> _Task to carry out_: Each line of the data below from the one holding "Answer: ε2^inter(5 eV) 9.2" to the one holding "Task: estimate the ML-r²SCAN with", inclusive, is to be reproduced exactly; no other line belongs in the answer.

> _Supplied information_:
################

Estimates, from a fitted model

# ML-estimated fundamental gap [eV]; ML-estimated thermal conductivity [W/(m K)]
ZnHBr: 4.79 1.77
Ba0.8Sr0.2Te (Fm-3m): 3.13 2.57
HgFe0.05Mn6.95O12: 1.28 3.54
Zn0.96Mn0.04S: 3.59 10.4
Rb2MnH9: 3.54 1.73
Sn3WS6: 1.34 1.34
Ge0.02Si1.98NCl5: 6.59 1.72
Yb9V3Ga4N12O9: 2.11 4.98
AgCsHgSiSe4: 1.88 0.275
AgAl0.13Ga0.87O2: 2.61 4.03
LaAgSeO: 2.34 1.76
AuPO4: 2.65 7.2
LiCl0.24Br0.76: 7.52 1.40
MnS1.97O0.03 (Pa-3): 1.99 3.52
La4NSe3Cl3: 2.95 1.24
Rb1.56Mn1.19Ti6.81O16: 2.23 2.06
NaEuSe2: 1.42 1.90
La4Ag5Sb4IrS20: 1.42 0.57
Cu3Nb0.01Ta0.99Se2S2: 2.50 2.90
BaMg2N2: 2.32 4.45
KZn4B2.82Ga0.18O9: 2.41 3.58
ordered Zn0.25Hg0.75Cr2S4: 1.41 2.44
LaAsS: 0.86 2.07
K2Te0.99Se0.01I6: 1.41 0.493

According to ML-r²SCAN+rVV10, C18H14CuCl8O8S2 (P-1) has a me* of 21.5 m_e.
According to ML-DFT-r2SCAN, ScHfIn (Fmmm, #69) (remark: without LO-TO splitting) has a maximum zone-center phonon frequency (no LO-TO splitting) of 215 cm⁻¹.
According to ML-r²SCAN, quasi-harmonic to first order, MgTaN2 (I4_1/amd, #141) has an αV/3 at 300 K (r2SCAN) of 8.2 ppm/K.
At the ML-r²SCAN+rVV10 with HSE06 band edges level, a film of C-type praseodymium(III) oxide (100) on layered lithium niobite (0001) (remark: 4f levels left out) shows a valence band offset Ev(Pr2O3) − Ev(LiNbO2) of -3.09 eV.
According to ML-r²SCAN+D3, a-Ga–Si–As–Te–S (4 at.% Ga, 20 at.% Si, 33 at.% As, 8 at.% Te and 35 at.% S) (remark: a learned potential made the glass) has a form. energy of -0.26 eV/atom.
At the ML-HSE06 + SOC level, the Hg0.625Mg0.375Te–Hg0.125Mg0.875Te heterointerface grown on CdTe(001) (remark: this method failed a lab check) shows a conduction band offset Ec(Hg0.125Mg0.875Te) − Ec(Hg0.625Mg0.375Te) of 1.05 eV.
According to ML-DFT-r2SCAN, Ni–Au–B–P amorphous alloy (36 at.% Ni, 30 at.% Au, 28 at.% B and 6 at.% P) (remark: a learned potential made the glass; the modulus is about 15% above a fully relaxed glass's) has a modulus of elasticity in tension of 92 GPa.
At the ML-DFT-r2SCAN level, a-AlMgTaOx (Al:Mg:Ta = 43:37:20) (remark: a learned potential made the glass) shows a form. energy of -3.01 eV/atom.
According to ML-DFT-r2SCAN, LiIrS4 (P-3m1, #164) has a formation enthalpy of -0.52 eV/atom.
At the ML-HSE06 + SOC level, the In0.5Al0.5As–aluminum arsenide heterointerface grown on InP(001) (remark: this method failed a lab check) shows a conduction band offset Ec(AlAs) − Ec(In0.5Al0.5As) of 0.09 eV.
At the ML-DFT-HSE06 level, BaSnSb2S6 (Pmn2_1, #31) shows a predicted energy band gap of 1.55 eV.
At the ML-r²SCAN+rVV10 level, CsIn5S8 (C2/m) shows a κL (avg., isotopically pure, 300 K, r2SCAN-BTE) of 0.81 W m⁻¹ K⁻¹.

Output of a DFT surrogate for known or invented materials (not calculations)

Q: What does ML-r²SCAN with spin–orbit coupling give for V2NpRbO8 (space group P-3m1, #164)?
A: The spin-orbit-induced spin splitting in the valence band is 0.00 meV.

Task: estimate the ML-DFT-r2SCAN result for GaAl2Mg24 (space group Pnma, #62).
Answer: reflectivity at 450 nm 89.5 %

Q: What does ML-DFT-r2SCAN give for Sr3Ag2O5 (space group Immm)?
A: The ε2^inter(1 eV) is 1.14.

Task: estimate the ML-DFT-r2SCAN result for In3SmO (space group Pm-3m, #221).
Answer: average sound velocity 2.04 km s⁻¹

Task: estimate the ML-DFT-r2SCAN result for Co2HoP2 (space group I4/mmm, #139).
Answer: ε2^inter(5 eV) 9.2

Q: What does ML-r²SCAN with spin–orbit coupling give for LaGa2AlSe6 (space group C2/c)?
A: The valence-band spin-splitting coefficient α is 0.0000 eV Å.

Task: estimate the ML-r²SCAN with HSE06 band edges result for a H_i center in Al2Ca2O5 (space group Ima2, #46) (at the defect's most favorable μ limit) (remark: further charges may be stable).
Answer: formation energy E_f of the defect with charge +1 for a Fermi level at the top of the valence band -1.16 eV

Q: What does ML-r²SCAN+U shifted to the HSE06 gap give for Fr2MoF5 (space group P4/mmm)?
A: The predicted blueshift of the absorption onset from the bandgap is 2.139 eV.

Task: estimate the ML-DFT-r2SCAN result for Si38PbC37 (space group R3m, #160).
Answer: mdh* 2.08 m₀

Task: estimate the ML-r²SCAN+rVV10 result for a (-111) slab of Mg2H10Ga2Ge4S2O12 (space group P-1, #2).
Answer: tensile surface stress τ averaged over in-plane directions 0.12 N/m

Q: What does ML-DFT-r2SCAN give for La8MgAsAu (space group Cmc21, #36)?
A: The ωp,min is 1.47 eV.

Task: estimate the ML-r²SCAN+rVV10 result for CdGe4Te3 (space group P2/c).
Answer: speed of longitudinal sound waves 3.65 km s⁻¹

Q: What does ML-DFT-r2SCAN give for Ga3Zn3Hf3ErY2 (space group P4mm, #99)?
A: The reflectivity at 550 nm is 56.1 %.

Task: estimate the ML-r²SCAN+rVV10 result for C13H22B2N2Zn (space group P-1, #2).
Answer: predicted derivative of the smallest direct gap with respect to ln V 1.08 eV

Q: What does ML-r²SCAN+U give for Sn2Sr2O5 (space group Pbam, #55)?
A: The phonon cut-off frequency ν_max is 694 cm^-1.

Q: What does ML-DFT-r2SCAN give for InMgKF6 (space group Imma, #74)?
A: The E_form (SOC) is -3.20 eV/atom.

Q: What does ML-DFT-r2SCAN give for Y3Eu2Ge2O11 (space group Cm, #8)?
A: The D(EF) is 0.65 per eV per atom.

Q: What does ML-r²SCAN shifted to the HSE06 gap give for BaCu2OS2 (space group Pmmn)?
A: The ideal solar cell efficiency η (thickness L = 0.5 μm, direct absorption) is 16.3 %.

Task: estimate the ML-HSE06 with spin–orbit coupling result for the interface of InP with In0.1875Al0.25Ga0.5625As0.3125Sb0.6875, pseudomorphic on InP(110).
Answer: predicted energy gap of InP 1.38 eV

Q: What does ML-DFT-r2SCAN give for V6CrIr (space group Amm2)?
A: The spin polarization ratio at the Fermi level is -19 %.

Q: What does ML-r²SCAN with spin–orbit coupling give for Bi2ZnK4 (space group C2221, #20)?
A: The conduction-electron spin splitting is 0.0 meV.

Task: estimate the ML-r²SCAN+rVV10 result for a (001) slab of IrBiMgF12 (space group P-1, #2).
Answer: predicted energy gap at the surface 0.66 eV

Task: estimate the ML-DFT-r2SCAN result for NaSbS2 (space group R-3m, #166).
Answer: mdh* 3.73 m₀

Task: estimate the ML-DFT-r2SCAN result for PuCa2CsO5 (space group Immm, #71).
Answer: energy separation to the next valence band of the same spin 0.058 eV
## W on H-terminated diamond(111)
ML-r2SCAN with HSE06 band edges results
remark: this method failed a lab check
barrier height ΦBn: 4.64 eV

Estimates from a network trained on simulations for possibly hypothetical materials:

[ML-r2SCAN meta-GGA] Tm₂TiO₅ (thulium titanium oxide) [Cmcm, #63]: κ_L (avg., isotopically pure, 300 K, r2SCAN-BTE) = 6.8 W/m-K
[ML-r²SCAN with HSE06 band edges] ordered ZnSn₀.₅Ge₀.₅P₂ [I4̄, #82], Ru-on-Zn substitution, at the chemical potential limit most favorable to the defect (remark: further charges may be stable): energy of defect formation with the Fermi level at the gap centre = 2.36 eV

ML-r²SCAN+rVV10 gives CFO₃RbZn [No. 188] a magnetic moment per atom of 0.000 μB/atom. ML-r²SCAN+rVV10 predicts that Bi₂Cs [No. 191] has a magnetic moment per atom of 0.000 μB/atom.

################

> _Your response_:
Answer: ε2^inter(5 eV) 9.2

Q: What does ML-r²SCAN with spin–orbit coupling give for LaGa2AlSe6 (space group C2/c)?
A: The valence-band spin-splitting coefficient α is 0.0000 eV Å.

Task: estimate the ML-r²SCAN with HSE06 band edges result for a H_i center in Al2Ca2O5 (space group Ima2, #46) (at the defect's most favorable μ limit) (remark: further charges may be stable).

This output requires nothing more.